### PROBLEM DETAILS:
Could you retype all of the data below exactly as given?

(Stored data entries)
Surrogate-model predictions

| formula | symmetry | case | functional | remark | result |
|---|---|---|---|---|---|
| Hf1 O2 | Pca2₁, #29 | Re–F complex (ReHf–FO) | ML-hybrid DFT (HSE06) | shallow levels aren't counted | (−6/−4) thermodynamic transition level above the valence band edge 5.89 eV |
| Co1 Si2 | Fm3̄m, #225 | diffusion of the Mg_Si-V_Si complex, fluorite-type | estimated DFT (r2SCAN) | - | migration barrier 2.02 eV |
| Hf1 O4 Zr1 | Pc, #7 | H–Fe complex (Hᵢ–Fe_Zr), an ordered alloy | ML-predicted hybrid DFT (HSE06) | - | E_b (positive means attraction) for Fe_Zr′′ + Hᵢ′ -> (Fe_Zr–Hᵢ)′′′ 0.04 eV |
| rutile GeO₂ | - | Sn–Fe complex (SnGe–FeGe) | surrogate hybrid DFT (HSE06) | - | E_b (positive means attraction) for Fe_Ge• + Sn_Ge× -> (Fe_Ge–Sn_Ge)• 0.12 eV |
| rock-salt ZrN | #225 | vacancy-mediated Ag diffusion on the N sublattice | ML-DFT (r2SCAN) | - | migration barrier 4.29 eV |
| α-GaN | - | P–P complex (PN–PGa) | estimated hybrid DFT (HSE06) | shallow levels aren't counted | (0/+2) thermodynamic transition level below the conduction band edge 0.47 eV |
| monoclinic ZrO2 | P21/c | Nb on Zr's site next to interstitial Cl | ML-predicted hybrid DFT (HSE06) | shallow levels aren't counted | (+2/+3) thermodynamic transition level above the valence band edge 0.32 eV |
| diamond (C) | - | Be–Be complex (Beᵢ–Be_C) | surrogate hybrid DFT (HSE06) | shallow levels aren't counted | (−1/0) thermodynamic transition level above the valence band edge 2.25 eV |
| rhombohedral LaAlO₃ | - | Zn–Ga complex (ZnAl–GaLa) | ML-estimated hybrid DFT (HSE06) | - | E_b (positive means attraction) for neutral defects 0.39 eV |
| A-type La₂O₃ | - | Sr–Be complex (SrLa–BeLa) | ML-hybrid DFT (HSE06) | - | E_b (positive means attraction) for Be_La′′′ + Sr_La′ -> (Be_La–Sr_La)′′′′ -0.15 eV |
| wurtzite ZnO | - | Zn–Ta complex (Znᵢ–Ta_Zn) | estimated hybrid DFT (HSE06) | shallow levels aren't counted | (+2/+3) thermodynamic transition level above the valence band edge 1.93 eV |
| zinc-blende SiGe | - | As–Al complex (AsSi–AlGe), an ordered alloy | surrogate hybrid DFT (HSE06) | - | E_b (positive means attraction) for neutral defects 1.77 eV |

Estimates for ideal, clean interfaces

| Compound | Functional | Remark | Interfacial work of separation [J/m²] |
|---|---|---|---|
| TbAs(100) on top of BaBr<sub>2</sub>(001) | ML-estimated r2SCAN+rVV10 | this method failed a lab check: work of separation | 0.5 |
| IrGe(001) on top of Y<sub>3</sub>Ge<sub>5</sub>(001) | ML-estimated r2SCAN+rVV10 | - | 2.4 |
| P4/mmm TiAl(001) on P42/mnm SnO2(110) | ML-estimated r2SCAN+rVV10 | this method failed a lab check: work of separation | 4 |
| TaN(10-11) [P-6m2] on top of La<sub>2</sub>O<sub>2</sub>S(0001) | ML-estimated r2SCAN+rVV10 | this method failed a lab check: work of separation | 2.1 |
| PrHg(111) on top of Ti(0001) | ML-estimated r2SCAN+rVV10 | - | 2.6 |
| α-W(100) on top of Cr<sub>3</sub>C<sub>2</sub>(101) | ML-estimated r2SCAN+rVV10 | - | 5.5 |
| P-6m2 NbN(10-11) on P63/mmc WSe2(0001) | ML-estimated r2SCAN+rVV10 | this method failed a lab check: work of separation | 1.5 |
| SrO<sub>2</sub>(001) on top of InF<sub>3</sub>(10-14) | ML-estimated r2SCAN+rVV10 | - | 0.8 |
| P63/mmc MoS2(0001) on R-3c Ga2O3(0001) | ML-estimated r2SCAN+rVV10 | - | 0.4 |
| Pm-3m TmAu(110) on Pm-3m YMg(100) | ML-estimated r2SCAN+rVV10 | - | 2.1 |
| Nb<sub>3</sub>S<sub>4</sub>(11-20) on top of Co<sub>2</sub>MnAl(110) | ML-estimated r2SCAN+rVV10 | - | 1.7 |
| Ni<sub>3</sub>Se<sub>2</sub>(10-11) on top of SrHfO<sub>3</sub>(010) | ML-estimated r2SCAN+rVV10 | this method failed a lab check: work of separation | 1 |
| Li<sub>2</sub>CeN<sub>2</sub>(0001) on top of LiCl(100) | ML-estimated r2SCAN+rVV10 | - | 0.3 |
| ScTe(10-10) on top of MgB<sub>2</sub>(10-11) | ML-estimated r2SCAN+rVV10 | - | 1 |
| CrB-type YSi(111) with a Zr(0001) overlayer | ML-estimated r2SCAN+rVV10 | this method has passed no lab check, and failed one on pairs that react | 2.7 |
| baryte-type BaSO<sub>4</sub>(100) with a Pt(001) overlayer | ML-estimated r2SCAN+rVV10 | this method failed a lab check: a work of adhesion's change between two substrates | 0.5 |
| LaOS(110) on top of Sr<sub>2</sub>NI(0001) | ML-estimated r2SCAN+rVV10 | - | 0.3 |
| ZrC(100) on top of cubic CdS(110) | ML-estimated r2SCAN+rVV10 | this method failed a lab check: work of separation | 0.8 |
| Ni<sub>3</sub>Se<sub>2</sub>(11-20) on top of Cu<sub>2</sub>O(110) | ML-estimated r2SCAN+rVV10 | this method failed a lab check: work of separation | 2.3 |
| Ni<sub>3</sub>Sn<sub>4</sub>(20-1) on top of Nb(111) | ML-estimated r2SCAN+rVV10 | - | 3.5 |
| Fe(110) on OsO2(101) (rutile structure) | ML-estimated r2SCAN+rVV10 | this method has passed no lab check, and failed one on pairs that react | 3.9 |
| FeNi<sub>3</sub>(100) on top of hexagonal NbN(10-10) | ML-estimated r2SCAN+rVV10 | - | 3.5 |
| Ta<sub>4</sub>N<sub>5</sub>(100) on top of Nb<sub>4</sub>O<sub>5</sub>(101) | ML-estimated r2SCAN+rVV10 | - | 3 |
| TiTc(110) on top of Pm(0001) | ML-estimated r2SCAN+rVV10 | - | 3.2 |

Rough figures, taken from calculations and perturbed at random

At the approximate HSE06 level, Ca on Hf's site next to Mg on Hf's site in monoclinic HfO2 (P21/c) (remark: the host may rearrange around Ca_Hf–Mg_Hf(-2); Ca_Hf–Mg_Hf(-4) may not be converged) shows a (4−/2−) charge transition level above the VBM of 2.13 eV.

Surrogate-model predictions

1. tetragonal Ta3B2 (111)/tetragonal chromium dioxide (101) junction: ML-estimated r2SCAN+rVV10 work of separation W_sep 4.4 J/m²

### WRITTEN ANSWER:
Surrogate-model predictions

| formula | symmetry | case | functional | remark | result |
|---|---|---|---|---|---|
| Hf1 O2 | Pca2₁, #29 | Re–F complex (ReHf–FO) | ML-hybrid DFT (HSE06) | shallow levels aren't counted | (−6/−4) thermodynamic transition level above the valence band edge 5.89 eV |
| Co1 Si2 | Fm3̄m, #225 | diffusion of the Mg_Si-V_Si complex, fluorite-type | estimated DFT (r2SCAN) | - | migration barrier 2.02 eV |
| Hf1 O4 Zr1 | Pc, #7 | H–Fe complex (Hᵢ–Fe_Zr), an ordered alloy | ML-predicted hybrid DFT (HSE06) | - | E_b (positive means attraction) for Fe_Zr′′ + Hᵢ′ -> (Fe_Zr–Hᵢ)′′′ 0.04 eV |
| rutile GeO₂ | - | Sn–Fe complex (SnGe–FeGe) | surrogate hybrid DFT (HSE06) | - | E_b (positive means attraction) for Fe_Ge• + Sn_Ge× -> (Fe_Ge–Sn_Ge)• 0.12 eV |
| rock-salt ZrN | #225 | vacancy-mediated Ag diffusion on the N sublattice | ML-DFT (r2SCAN) | - | migration barrier 4.29 eV |
| α-GaN | - | P–P complex (PN–PGa) | estimated hybrid DFT (HSE06) | shallow levels aren't counted | (0/+2) thermodynamic transition level below the conduction band edge 0.47 eV |
| monoclinic ZrO2 | P21/c | Nb on Zr's site next to interstitial Cl | ML-predicted hybrid DFT (HSE06) | shallow levels aren't counted | (+2/+3) thermodynamic transition level above the valence band edge 0.32 eV |
| diamond (C) | - | Be–Be complex (Beᵢ–Be_C) | surrogate hybrid DFT (HSE06) | shallow levels aren't counted | (−1/0) thermodynamic transition level above the valence band edge 2.25 eV |
| rhombohedral LaAlO₃ | - | Zn–Ga complex (ZnAl–GaLa) | ML-estimated hybrid DFT (HSE06) | - | E_b (positive means attraction) for neutral defects 0.39 eV |
| A-type La₂O₃ | - | Sr–Be complex (SrLa–BeLa) | ML-hybrid DFT (HSE06) | - | E_b (positive means attraction) for Be_La′′′ + Sr_La′ -> (Be_La–Sr_La)′′′′ -0.15 eV |
| wurtzite ZnO | - | Zn–Ta complex (Znᵢ–Ta_Zn) | estimated hybrid DFT (HSE06) | shallow levels aren't counted | (+2/+3) thermodynamic transition level above the valence band edge 1.93 eV |
| zinc-blende SiGe | - | As–Al complex (AsSi–AlGe), an ordered alloy | surrogate hybrid DFT (HSE06) | - | E_b (positive means attraction) for neutral defects 1.77 eV |

Estimates for ideal, clean interfaces

| Compound | Functional | Remark | Interfacial work of separation [J/m²] |
|---|---|---|---|
| TbAs(100) on top of BaBr<sub>2</sub>(001) | ML-estimated r2SCAN+rVV10 | this method failed a lab check: work of separation | 0.5 |
| IrGe(001) on top of Y<sub>3</sub>Ge<sub>5</sub>(001) | ML-estimated r2SCAN+rVV10 | - | 2.4 |
| P4/mmm TiAl(001) on P42/mnm SnO2(110) | ML-estimated r2SCAN+rVV10 | this method failed a lab check: work of separation | 4 |
| TaN(10-11) [P-6m2] on top of La<sub>2</sub>O<sub>2</sub>S(0001) | ML-estimated r2SCAN+rVV10 | this method failed a lab check: work of separation | 2.1 |
| PrHg(111) on top of Ti(0001) | ML-estimated r2SCAN+rVV10 | - | 2.6 |
| α-W(100) on top of Cr<sub>3</sub>C<sub>2</sub>(101) | ML-estimated r2SCAN+rVV10 | - | 5.5 |
| P-6m2 NbN(10-11) on P63/mmc WSe2(0001) | ML-estimated r2SCAN+rVV10 | this method failed a lab check: work of separation | 1.5 |
| SrO<sub>2</sub>(001) on top of InF<sub>3</sub>(10-14) | ML-estimated r2SCAN+rVV10 | - | 0.8 |
| P63/mmc MoS2(0001) on R-3c Ga2O3(0001) | ML-estimated r2SCAN+rVV10 | - | 0.4 |
| Pm-3m TmAu(110) on Pm-3m YMg(100) | ML-estimated r2SCAN+rVV10 | - | 2.1 |
| Nb<sub>3</sub>S<sub>4</sub>(11-20) on top of Co<sub>2</sub>MnAl(110) | ML-estimated r2SCAN+rVV10 | - | 1.7 |
| Ni<sub>3</sub>Se<sub>2</sub>(10-11) on top of SrHfO<sub>3</sub>(010) | ML-estimated r2SCAN+rVV10 | this method failed a lab check: work of separation | 1 |
| Li<sub>2</sub>CeN<sub>2</sub>(0001) on top of LiCl(100) | ML-estimated r2SCAN+rVV10 | - | 0.3 |
| ScTe(10-10) on top of MgB<sub>2</sub>(10-11) | ML-estimated r2SCAN+rVV10 | - | 1 |
| CrB-type YSi(111) with a Zr(0001) overlayer | ML-estimated r2SCAN+rVV10 | this method has passed no lab check, and failed one on pairs that react | 2.7 |
| baryte-type BaSO<sub>4</sub>(100) with a Pt(001) overlayer | ML-estimated r2SCAN+rVV10 | this method failed a lab check: a work of adhesion's change between two substrates | 0.5 |
| LaOS(110) on top of Sr<sub>2</sub>NI(0001) | ML-estimated r2SCAN+rVV10 | - | 0.3 |
| ZrC(100) on top of cubic CdS(110) | ML-estimated r2SCAN+rVV10 | this method failed a lab check: work of separation | 0.8 |
| Ni<sub>3</sub>Se<sub>2</sub>(11-20) on top of Cu<sub>2</sub>O(110) | ML-estimated r2SCAN+rVV10 | this method failed a lab check: work of separation | 2.3 |
| Ni<sub>3</sub>Sn<sub>4</sub>(20-1) on top of Nb(111) | ML-estimated r2SCAN+rVV10 | - | 3.5 |
| Fe(110) on OsO2(101) (rutile structure) | ML-estimated r2SCAN+rVV10 | this method has passed no lab check, and failed one on pairs that react | 3.9 |
| FeNi<sub>3</sub>(100) on top of hexagonal NbN(10-10) | ML-estimated r2SCAN+rVV10 | - | 3.5 |
| Ta<sub>4</sub>N<sub>5</sub>(100) on top of Nb<sub>4</sub>O<sub>5</sub>(101) | ML-estimated r2SCAN+rVV10 | - | 3 |
| TiTc(110) on top of Pm(0001) | ML-estimated r2SCAN+rVV10 | - | 3.2 |

Rough figures, taken from calculations and perturbed at random

At the approximate HSE06 level, Ca on Hf's site next to Mg on Hf's site in monoclinic HfO2 (P21/c) (remark: the host may rearrange around Ca_Hf–Mg_Hf(-2); Ca_Hf–Mg_Hf(-4) may not be converged) shows a (4−/2−) charge transition level above the VBM of 2.13 eV.

Surrogate-model predictions

1. tetragonal Ta3B2 (111)/tetragonal chromium dioxide (101) junction: ML-estimated r2SCAN+rVV10 work of separation W_sep 4.4 J/m²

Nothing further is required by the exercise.